= Exercise aim =
Go through the records and show each line where the word "unscreened" occurs.

· · · · · · ·

Computed values

crystal; space group; theory; remark; result
RbScTe2; P63/mmc; PBEsol; -; "elastic constant C13 20.13 GPa; elastic constant C33 59.50 GPa; elastic constant C44 20.89 GPa; Poisson's ratio from the Hill-averaged bulk and shear moduli 0.255; polycrystalline longitudinal elastic wave velocity vl 3.437 km/s; speed of sound (shear waves, polycrystal) 1.970 km/s"
ordered Sn0.25Ge0.75S0.5Se0.5; R3m; r2SCAN; doubtful: it relaxed to a cell whose proportions differ from the given one's by over 8%; "elastic constant C13 24.33 GPa; elastic constant C33 19.43 GPa; elastic constant C44 26.95 GPa; Poisson's ratio from the Hill-averaged bulk and shear moduli 0.241; polycrystalline longitudinal elastic wave velocity vl 3.287 km/s; speed of sound (shear waves, polycrystal) 1.920 km/s"
BaCa3Te4; P4/mmm; LDA; -; "elastic constant C13 12.50 GPa; elastic constant C33 99.89 GPa; elastic constant C44 15.73 GPa; Poisson's ratio from the Hill-averaged bulk and shear moduli 0.257; polycrystalline longitudinal elastic wave velocity vl 3.884 km/s; speed of sound (shear waves, polycrystal) 2.220 km/s"
YCuOS; R-3m; PBEsol; -; "elastic constant C13 77.05 GPa; elastic constant C33 210.1 GPa; elastic constant C44 53.60 GPa; Poisson's ratio from the Hill-averaged bulk and shear moduli 0.304; polycrystalline longitudinal elastic wave velocity vl 5.998 km/s; speed of sound (shear waves, polycrystal) 3.180 km/s"
BaSrPtGe; R3m; PBEsol; -; "elastic constant C13 5.93 GPa; elastic constant C33 20.95 GPa; elastic constant C44 2.52 GPa; directionally averaged bare plasma frequency 2.237 eV; ωp (basal plane) 2.722 eV; directionally averaged resistivity–mean free path product 47.84 10⁻¹⁶ Ω m²"
KLiMgTe2; I-4m2; PBEsol; -; "elastic constant C13 9.74 GPa; elastic constant C33 36.22 GPa; elastic constant C44 3.08 GPa; Poisson's ratio from the Hill-averaged bulk and shear moduli 0.326"
MgCu2In; P4/mmm; HSE06; -; "elastic constant C13 69.51 GPa; elastic constant C33 97.57 GPa; elastic constant C44 52.84 GPa; Poisson's ratio from the Hill-averaged bulk and shear moduli 0.315; polycrystalline longitudinal elastic wave velocity vl 4.253 km/s; speed of sound (shear waves, polycrystal) 2.211 km/s"
Mg2CdZnS4; R3m; PBEsol; -; "elastic constant C13 51.89 GPa; elastic constant C33 150.4 GPa; elastic constant C44 46.49 GPa; Poisson's ratio from the Hill-averaged bulk and shear moduli 0.275; polycrystalline longitudinal elastic wave velocity vl 5.850 km/s; speed of sound (shear waves, polycrystal) 3.257 km/s"
Pd2RhAl; P4/mmm; PBEsol; -; "elastic constant C13 173.8 GPa; elastic constant C33 272.6 GPa; elastic constant C44 106.9 GPa; Poisson's ratio from the Hill-averaged bulk and shear moduli 0.342; polycrystalline longitudinal elastic wave velocity vl 5.491 km/s; speed of sound (shear waves, polycrystal) 2.693 km/s"
ordered ZnS0.25Se0.5Te0.25; R3m; PBEsol; -; "elastic constant C13 36.96 GPa; elastic constant C33 116.6 GPa; elastic constant C44 24.23 GPa; Poisson's ratio from the Hill-averaged bulk and shear moduli 0.303; polycrystalline longitudinal elastic wave velocity vl 4.367 km/s; speed of sound (shear waves, polycrystal) 2.321 km/s"
K2InH5; P4/mmm; N12; -; "elastic constant C13 8.35 GPa; elastic constant C33 57.88 GPa; elastic constant C44 9.17 GPa; Poisson's ratio from the Hill-averaged bulk and shear moduli 0.244; polycrystalline longitudinal elastic wave velocity vl 3.639 km/s; speed of sound (shear waves, polycrystal) 2.117 km/s"
AgGeP; R3m; PBEsol; -; "elastic constant C13 28.03 GPa; elastic constant C33 262.2 GPa; elastic constant C44 7.70 GPa; Poisson's ratio from the Hill-averaged bulk and shear moduli 0.321"
ZnNiSb2; P-3m1; PBEsol; -; "elastic constant C13 59.67 GPa; elastic constant C33 140.1 GPa; elastic constant C44 42.13 GPa; directionally averaged bare plasma frequency 5.125 eV; ωp (basal plane) 5.390 eV; unscreened plasma frequency along c 4.547 eV"
CdTiBr6; R-3; HSE06; -; "elastic constant C13 15.32 GPa; elastic constant C33 49.78 GPa; elastic constant C44 12.74 GPa; Poisson's ratio from the Hill-averaged bulk and shear moduli 0.256; polycrystalline longitudinal elastic wave velocity vl 2.866 km/s; speed of sound (shear waves, polycrystal) 1.642 km/s"
Pt2CuB; P-3m1; r2SCAN; -; "elastic constant C13 185.3 GPa; elastic constant C33 215.9 GPa; elastic constant C44 101.7 GPa; directionally averaged bare plasma frequency 5.388 eV; ωp (basal plane) 4.789 eV; unscreened plasma frequency along c 6.420 eV"
ordered Cd0.4Mg0.6S0.2Te0.8; R3m; PBEsol; -; "elastic constant C13 28.26 GPa; elastic constant C33 66.72 GPa; elastic constant C44 10.32 GPa; Poisson's ratio from the Hill-averaged bulk and shear moduli 0.358; polycrystalline longitudinal elastic wave velocity vl 3.598 km/s; speed of sound (shear waves, polycrystal) 1.692 km/s"
SnSiO3; R-3; PBEsol; -; "elastic constant C13 7.74 GPa; elastic constant C33 23.34 GPa; elastic constant C44 18.47 GPa; Poisson's ratio from the Hill-averaged bulk and shear moduli 0.183; polycrystalline longitudinal elastic wave velocity vl 4.610 km/s; speed of sound (shear waves, polycrystal) 2.873 km/s"
Be2CuAlTe4; I-42m; PBEsol; -; "elastic constant C13 44.99 GPa; elastic constant C33 90.05 GPa; elastic constant C44 41.45 GPa; Poisson's ratio from the Hill-averaged bulk and shear moduli 0.272; polycrystalline longitudinal elastic wave velocity vl 4.392 km/s; speed of sound (shear waves, polycrystal) 2.459 km/s"
ordered BeSn0.5Si0.5As2; I-4; PBEsol; -; "elastic constant C13 49.32 GPa; elastic constant C33 120.5 GPa; elastic constant C44 59.65 GPa; Poisson's ratio from the Hill-averaged bulk and shear moduli 0.228; polycrystalline longitudinal elastic wave velocity vl 5.404 km/s; speed of sound (shear waves, polycrystal) 3.206 km/s"
CsMgAs; P4/nmm; PBEsol; -; "elastic constant C13 12.26 GPa; elastic constant C33 24.63 GPa; elastic constant C44 12.60 GPa; Poisson's ratio from the Hill-averaged bulk and shear moduli 0.194; polycrystalline longitudinal elastic wave velocity vl 3.193 km/s; speed of sound (shear waves, polycrystal) 1.968 km/s"
WC-type RuB; -; PBEsol; -; "elastic constant C13 177.6 GPa; elastic constant C33 763.2 GPa; elastic constant C44 176.6 GPa; Poisson's ratio from the Hill-averaged bulk and shear moduli 0.256; polycrystalline longitudinal elastic wave velocity vl 7.957 km/s; speed of sound (shear waves, polycrystal) 4.559 km/s"
AlAsTe2; R3m; PBEsol; -; "elastic constant C13 28.35 GPa; elastic constant C33 72.98 GPa; elastic constant C44 25.35 GPa; Poisson's ratio from the Hill-averaged bulk and shear moduli 0.279; polycrystalline longitudinal elastic wave velocity vl 3.433 km/s; speed of sound (shear waves, polycrystal) 1.902 km/s"
KSnAs; P3m1; HSE06; -; "elastic constant C13 12.83 GPa; elastic constant C33 41.48 GPa; elastic constant C44 11.83 GPa; Poisson's ratio from the Hill-averaged bulk and shear moduli 0.254; polycrystalline longitudinal elastic wave velocity vl 3.489 km/s; speed of sound (shear waves, polycrystal) 2.004 km/s"
Sr2MgBN3; P4/mmm; PBEsol; -; "elastic constant C13 63.26 GPa; elastic constant C33 88.25 GPa; elastic constant C44 10.86 GPa; Poisson's ratio from the Hill-averaged bulk and shear moduli 0.360; polycrystalline longitudinal elastic wave velocity vl 5.376 km/s; speed of sound (shear waves, polycrystal) 2.516 km/s"
Sc2RuFe; P4/mmm; PBEsol; -; "elastic constant C13 70.03 GPa; elastic constant C33 195.9 GPa; elastic constant C44 51.20 GPa; maximum local spin moment 1.530 μ_B; Poisson's ratio from the Hill-averaged bulk and shear moduli 0.285; polycrystalline longitudinal elastic wave velocity vl 5.173 km/s"
HfNbP2; R3m; PBEsol; -; "elastic constant C13 147.3 GPa; elastic constant C33 257.0 GPa; elastic constant C44 123.2 GPa; directionally averaged bare plasma frequency 4.201 eV; ωp (basal plane) 3.985 eV; unscreened plasma frequency along c 4.604 eV"
HfTiNbIn; P4mm; HSE06; -; "elastic constant C13 89.80 GPa; elastic constant C33 157.9 GPa; elastic constant C44 80.50 GPa; Poisson's ratio from the Hill-averaged bulk and shear moduli 0.297; polycrystalline longitudinal elastic wave velocity vl 4.569 km/s; speed of sound (shear waves, polycrystal) 2.456 km/s"
ordered Cd0.5Hg0.25Zn0.25Te; P-4m2; PBEsol; -; "elastic constant C13 37.04 GPa; elastic constant C33 56.54 GPa; elastic constant C44 21.62 GPa; Poisson's ratio from the Hill-averaged bulk and shear moduli 0.338; polycrystalline longitudinal elastic wave velocity vl 3.183 km/s; speed of sound (shear waves, polycrystal) 1.575 km/s"
CdLaLuSiO6; R3; PBEsol; -; "elastic constant C13 88.27 GPa; elastic constant C33 239.5 GPa; elastic constant C44 45.75 GPa; Poisson's ratio from the Hill-averaged bulk and shear moduli 0.335; polycrystalline longitudinal elastic wave velocity vl 5.491 km/s; speed of sound (shear waves, polycrystal) 2.736 km/s"
MoNiCu2; P4mm; HSE06; -; "elastic constant C13 135.2 GPa; elastic constant C33 235.2 GPa; elastic constant C44 103.6 GPa; Poisson's ratio from the Hill-averaged bulk and shear moduli 0.321; polycrystalline longitudinal elastic wave velocity vl 5.449 km/s; speed of sound (shear waves, polycrystal) 2.796 km/s"
RbMg4P2Sb; P4/mmm; PBEsol; -; "elastic constant C13 9.04 GPa; elastic constant C33 39.36 GPa; elastic constant C44 1.19 GPa"
ZnZrNi2; P4/mmm; PBEsol; -; "elastic constant C13 147.9 GPa; elastic constant C33 216.9 GPa; elastic constant C44 45.39 GPa; directionally averaged bare plasma frequency 4.925 eV; ωp (basal plane) 5.056 eV; unscreened plasma frequency along c 4.653 eV"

· · · · · · ·

= Written response =
ZnNiSb2; P-3m1; PBEsol; -; "elastic constant C13 59.67 GPa; elastic constant C33 140.1 GPa; elastic constant C44 42.13 GPa; directionally averaged bare plasma frequency 5.125 eV; ωp (basal plane) 5.390 eV; unscreened plasma frequency along c 4.547 eV"
Pt2CuB; P-3m1; r2SCAN; -; "elastic constant C13 185.3 GPa; elastic constant C33 215.9 GPa; elastic constant C44 101.7 GPa; directionally averaged bare plasma frequency 5.388 eV; ωp (basal plane) 4.789 eV; unscreened plasma frequency along c 6.420 eV"
HfNbP2; R3m; PBEsol; -; "elastic constant C13 147.3 GPa; elastic constant C33 257.0 GPa; elastic constant C44 123.2 GPa; directionally averaged bare plasma frequency 4.201 eV; ωp (basal plane) 3.985 eV; unscreened plasma frequency along c 4.604 eV"
ZnZrNi2; P4/mmm; PBEsol; -; "elastic constant C13 147.9 GPa; elastic constant C33 216.9 GPa; elastic constant C44 45.39 GPa; directionally averaged bare plasma frequency 4.925 eV; ωp (basal plane) 5.056 eV; unscreened plasma frequency along c 4.653 eV"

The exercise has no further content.